Work instructions —
Every line from the one containing "When C<sub>27</sub>H<sub>20</sub>Br<sub>2</sub>O<sub>3</sub> in" to the one containing "When LaAg(SO<sub>4</sub>)<sub>2</sub> in" in the records below, both included, must be set down exactly, and no other line.

........

DFT results

When the calcium niobium nitride Ca<sub>3</sub>NbN<sub>3</sub> in Cmcm is calculated with DFT (r2SCAN), the electron density-of-states effective mass is 1.7 m₀, the N<sub>c</sub> at 300 K is 5.5e+19 cm^-3, the CB1–CB2 separation is 0.00 eV, the effective hole mass is 0.61 m₀, the m<sub>h</sub>* (DOS) is 5.1 m₀ and the effective density of states at the valence band edge at 300 K is 2.9e+20 cm^-3.

We ran r2SCAN+rVV10 on K<sub>2</sub>SnAsH in P2<sub>1</sub>/m and found that its electron density-of-states effective mass is 0.46 m₀, its N<sub>c</sub> at 300 K is 7.9e+18 cm^-3, its CB1–CB2 separation is 0.25 eV, its effective hole mass is 0.64 m₀, its m<sub>h</sub>* (DOS) is 0.86 m₀ and its effective density of states at the valence band edge at 300 K is 2e+19 cm^-3.

We ran DFT (r2SCAN) on the rubidium barium magnesium fluoride Rb<sub>2</sub>BaMgF<sub>6</sub> in P2<sub>1</sub>/c and found that its electron density-of-states effective mass is 0.49 m₀, its N<sub>c</sub> at 300 K is 8.7e+18 cm^-3, its CB1–CB2 separation is 1.31 eV, its effective hole mass is 44 m₀, its m<sub>h</sub>* (DOS) is 37 m₀ and its effective density of states at the valence band edge at 300 K is 5.7e+21 cm^-3.

When C<sub>27</sub>H<sub>20</sub>Br<sub>2</sub>O<sub>3</sub> in P1 is calculated with r2SCAN+rVV10, the electron density-of-states effective mass is 17 m₀, the N<sub>c</sub> at 300 K is 1.7e+21 cm^-3, the CB1–CB2 separation is 0.38 eV, the effective hole mass is 15 m₀, the m<sub>h</sub>* (DOS) is 10 m₀ and the effective density of states at the valence band edge at 300 K is 8.3e+20 cm^-3.

We ran r2SCAN+rVV10 on boron trifluoride in P2<sub>1</sub>/c and found that its electron density-of-states effective mass is 0.65 m₀, its N<sub>c</sub> at 300 K is 1.3e+19 cm^-3, its CB1–CB2 separation is 0.60 eV, its effective hole mass is 15 m₀, its m<sub>h</sub>* (DOS) is 16 m₀ and its effective density of states at the valence band edge at 300 K is 1.6e+21 cm^-3.

We ran r2SCAN+rVV10 on the strontium tin chloride SrSn<sub>3</sub>Cl<sub>8</sub> in Pm-3m and found that its electron density-of-states effective mass is 1.0 m₀, its N<sub>c</sub> at 300 K is 2.7e+19 cm^-3, its CB1–CB2 separation is 0.79 eV, its effective hole mass is 1.3 m₀, its m<sub>h</sub>* (DOS) is 2.6 m₀ and its effective density of states at the valence band edge at 300 K is 1e+20 cm^-3.

When LaAg(SO<sub>4</sub>)<sub>2</sub> in P-3m1 is calculated with DFT (r2SCAN), the electron density-of-states effective mass is 46 m₀, the N<sub>c</sub> at 300 K is 7.8e+21 cm^-3, the CB1–CB2 separation is 0.00 eV, the effective hole mass is 12 m₀, the m<sub>h</sub>* (DOS) is 22 m₀ and the effective density of states at the valence band edge at 300 K is 2.5e+21 cm^-3.

When NaSbSe<sub>2</sub> in C2/c is calculated with r2SCAN+rVV10, the electron density-of-states effective mass is 1.5 m₀, the N<sub>c</sub> at 300 K is 4.7e+19 cm^-3, the CB1–CB2 separation is 0.00 eV, the effective hole mass is 0.29 m₀, the m<sub>h</sub>* (DOS) is 0.33 m₀ and the effective density of states at the valence band edge at 300 K is 4.8e+18 cm^-3.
When AlIrRuZr [F-43m] is calculated with RPA@r²SCAN, the formation enthalpy is -0.93 eV per atom.
We ran r2SCAN meta-GGA on Au3Ag [Pmm2] (at 1.5 GPa) and found that its cell volume per atom is 17.3 A^3/atom.
We ran GGA-PBEsol on CsFrAt2 [P4/mmm] and found that its static k value is 8.2.
When Cu3Pt [Pm-3m] (P = 3 GPa) is calculated with PET-OMAD-S (machine-learned potential), the frequency of the lowest Γ-point optical mode (negative values denote imaginary frequencies) is 137.6 1/cm.
When AlIn3Se6 [R3] (+1.5% equibiaxial strain in (0001), other strain components zero) is calculated with HSE06 hybrid DFT, the calculated electronic band gap is 0.27 eV.
When Ba2RbSbO [P4/mmm] is calculated with r2SCAN meta-GGA, the formation enthalpy is -1.67 eV per atom.
When Pb2RbCsSTe2 [Cm] is calculated with DFT-LDA, the m_h* (harmonic average over directions) is 1.075 mₑ.
We ran GGA-PBEsol on AuFePd2 [P4/mmm] and found that its cell volume per atom is 14.5 A^3/atom.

Simulation summary

intermetallic Co3GaAl2 (space group P4/mmm, No. 123)
functional: MACE-MPA-0 (machine-learned potential)
compression modulus: 186 GPa

sodium aluminum telluride NaAlTe2 (space group P-3m1, No. 164)
functional: PET-OMat-S (machine-learned potential)
compression modulus: 40 GPa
Al4AuPd, thin (101)-oriented layer, ~14 Å slab cut parallel to the {111} planes of the cubic parent structure | DFT-PBEsol | work function φ: 4.37 eV
Ac2S2Te (P-3m1, no. 164) | r²SCAN+D4 | orientationally averaged effective hole mass (harmonic average): 0.549 m_0
Tl2Se3 (C2/c, no. 15), (010) surface, slab thickness = 9.4 Å | DFT-r2SCAN | average distance from each atom to its closest neighbor: 2.715 Å | slab thickness between the outermost nuclei: 7.548 Å | minimum distance between any two atoms: 2.377 Å
ramsdellite TiO2 (Pnma, no. 62), Ce on the Ti site (Ce_Ti), 1 in every 8 substituted | GAM | ΔE_sub: 0.13 eV
Al4SrO7 (C2/c, no. 15), Ag on the Sr site (Ag_Sr), 1 in every 4 substituted | MACE-MPA-0 (machine-learned potential) | ΔE_sub: 6.53 eV
NaLiBe2As2 (P-3m1) | DFT-r2SCAN | mean atomic volume: 17.1 Å³ per atom
Mn2Ge (P63/mmc) | DFT (LDA) | DOS within ~0.2 eV of EF: 1.095 states/eV per atom | spin polarization near the Fermi level: -16.39 % | maximum spin magnetic moment on a single atom: 1.811 μ_B
GaMgPd4Y6 (I4/mmm, no. 139) | DFT-PBEsol | bulk modulus: 75 GPa
PbF3 (Fm-3m, no. 225), (001) surface, slab thickness = 13.5 Å | DFT-HSE06 | ionization potential: 9.24 eV
VMnMgP2O8F2 (P-1, no. 2), neutral vacancy on the F sublattice (v_F), supercell size: 30 atoms, reference: pure elements | DFT-PBEsol | energy of formation: 4.92 eV
Mg4Au3In (R-3m) | DFT-r2SCAN | computed Eg: 0.00 eV
Al2BaGe2 (I4/mmm, no. 139), (101) surface, slab thickness = 8.1 Å | DFT-r2SCAN | work function φ: 3.95 eV
ordered Nb3Al0.5Ga0.5 (Pm-3, no. 200) | PET-MAD-S 1.6 (machine-learned potential) | formation energy referenced to the Pm-3n phases of Nb3Al and Nb3Ga: 0.135 meV/atom
GaAlIn2SSe3 (Pm, no. 6) | DFT (LDA) | orientationally averaged effective hole mass (harmonic average): 0.275 m_0
MnPd9Au2 (P4/mmm) | DFT-r2SCAN | DOS within ~0.4 eV of EF: 0.920 states/eV per atom | spin polarization near the Fermi level: -15.75 % | maximum spin magnetic moment on a single atom: 4.267 μ_B
NbHf2C3 (I4/mmm, no. 139), neutral antisite Nb on the Hf sublattice (Nb_Hf), periodic cell with 30 atoms | DFT-HSE06 | DOS within ~0.4 eV of EF: 0.202 states/eV per atom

Simulation summary

CoFe2 [Fmmm], (001) biaxial strain, ε = -1% by MACE-MPA-0 (machine-learned potential) -> total energy per atom referenced to zero strain 2.976 meV per atom, mean biaxial stress (tension positive) -4.136 GPa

crystal, space group, case, functional, remark, result
In4AgAu, "P4/mmm, no. 123", -, DFT (PBEsol), -, mean density of states in a window of roughly ±0.4 eV centred on EF 0.336 states/eV per atom
In2Pd4CaSr, "P-6m2, no. 187", "neutral In_Ca, 32-atom host supercell", r2SCAN meta-GGA, -, average outward movement of the atoms coordinating the defect site -0.062 angstrom; maximum host-atom displacement 0.168 angstrom
Ca2Pd4SnGe3, C222, "Zn substituting for Ge (4-fold site), 1 in 9", PET-OMat-S (machine-learned potential), -, substitution energy E_sub -0.13 eV
In2Ni2Mg3, "R-3m, no. 166", "neutral Ni_Mg (14-fold site), 28-atom cell, chemical potentials of the pure elements", DFT (PBEsol), -, E_form 0.30 eV
Au2YMg(1 1 0) surface, "P4/mmm, no. 123", slab thickness = 9.6 Å, WC, doubtful: it includes the strain energy of another functional's geometry, surface energy σ 0.96 J/m2
Sc2Ti2Sn2O, I4/mmm, "(100) surface, 8.2 Å film", HISS, -, E_vac − EF 3.95 eV
GeSiO4, "P-42_1m, no. 113", "neutral Ge_Si, 24-atom cell, chemical potentials of the pure elements", SevenNet-0 (machine-learned potential), -, E_form 3.06 eV
Mo3Nb3CN5, "P3m1, no. 156", "neutral V_Nb (site 3 of 3), 48-atom host supercell", r2SCAN meta-GGA, -, mean density of states in a window of roughly ±0.4 eV centred on EF 0.432 states/eV per atom
Ga6AsP5, R3, -, TASK, -, median photon energy hν for optical transitions 5.462 eV
Cr4V3(11-20) surface, "R3m, no. 160", slab thickness = 6.1 Å, r2SCAN meta-GGA, -, mean density of states in a window of roughly ±0.2 eV centred on EF 1.196 states/eV per atom
AlGa3P2Sb2, "Cmm2, no. 35", "B_Ga (site 2 of 2), 1 out of 12", r2SCAN meta-GGA, -, length of lattice vector a 8.123 angstrom; length of lattice vector b 8.100 angstrom; cell parameter along the c axis 5.759 angstrom; average of the 4 shortest interatomic distances from the doping site 2.204 angstrom; ΔV_atom/V_atom -2.931 %
Zn6HfSc5, -, "(010)-oriented film, t_film ≈ 14 Å, surface ∥ parent {110}_cubic, outermost Sc → Lu", vdW-DF, -, calculated bandgap energy 0.00 eV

........

Expected answer —
When C<sub>27</sub>H<sub>20</sub>Br<sub>2</sub>O<sub>3</sub> in P1 is calculated with r2SCAN+rVV10, the electron density-of-states effective mass is 17 m₀, the N<sub>c</sub> at 300 K is 1.7e+21 cm^-3, the CB1–CB2 separation is 0.38 eV, the effective hole mass is 15 m₀, the m<sub>h</sub>* (DOS) is 10 m₀ and the effective density of states at the valence band edge at 300 K is 8.3e+20 cm^-3.

We ran r2SCAN+rVV10 on boron trifluoride in P2<sub>1</sub>/c and found that its electron density-of-states effective mass is 0.65 m₀, its N<sub>c</sub> at 300 K is 1.3e+19 cm^-3, its CB1–CB2 separation is 0.60 eV, its effective hole mass is 15 m₀, its m<sub>h</sub>* (DOS) is 16 m₀ and its effective density of states at the valence band edge at 300 K is 1.6e+21 cm^-3.

We ran r2SCAN+rVV10 on the strontium tin chloride SrSn<sub>3</sub>Cl<sub>8</sub> in Pm-3m and found that its electron density-of-states effective mass is 1.0 m₀, its N<sub>c</sub> at 300 K is 2.7e+19 cm^-3, its CB1–CB2 separation is 0.79 eV, its effective hole mass is 1.3 m₀, its m<sub>h</sub>* (DOS) is 2.6 m₀ and its effective density of states at the valence band edge at 300 K is 1e+20 cm^-3.

When LaAg(SO<sub>4</sub>)<sub>2</sub> in P-3m1 is calculated with DFT (r2SCAN), the electron density-of-states effective mass is 46 m₀, the N<sub>c</sub> at 300 K is 7.8e+21 cm^-3, the CB1–CB2 separation is 0.00 eV, the effective hole mass is 12 m₀, the m<sub>h</sub>* (DOS) is 22 m₀ and the effective density of states at the valence band edge at 300 K is 2.5e+21 cm^-3.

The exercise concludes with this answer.